Every entry below, from first to last, should be copied exactly.

Dataset entries
┄┄┄┄┄┄┄┄┄┄

Values estimated by a neural network for materials that may not exist (not calculations):

Hg2GeSnP4 [I-4] | ML-r²SCAN | largest shear thickness coupling k2: 0.5 %
RhPtAg5TiLa3 [P4/nmm, No. 129] | ML-r²SCAN | interband ε2 (0.75 eV): 46.2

crystal	symmetry	functional	result
Ca$_{2}$P$_{2}$Zn	P3$_{2}$, #145	ML-r2SCAN+rVV10	vibrational Helmholtz energy A$_{vib}$ at 50 K 36.1 meV/atom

┄┄┄┄┄┄┄┄┄┄

» Written response
Values estimated by a neural network for materials that may not exist (not calculations):

Hg2GeSnP4 [I-4] | ML-r²SCAN | largest shear thickness coupling k2: 0.5 %
RhPtAg5TiLa3 [P4/nmm, No. 129] | ML-r²SCAN | interband ε2 (0.75 eV): 46.2

crystal	symmetry	functional	result
Ca$_{2}$P$_{2}$Zn	P3$_{2}$, #145	ML-r2SCAN+rVV10	vibrational Helmholtz energy A$_{vib}$ at 50 K 36.1 meV/atom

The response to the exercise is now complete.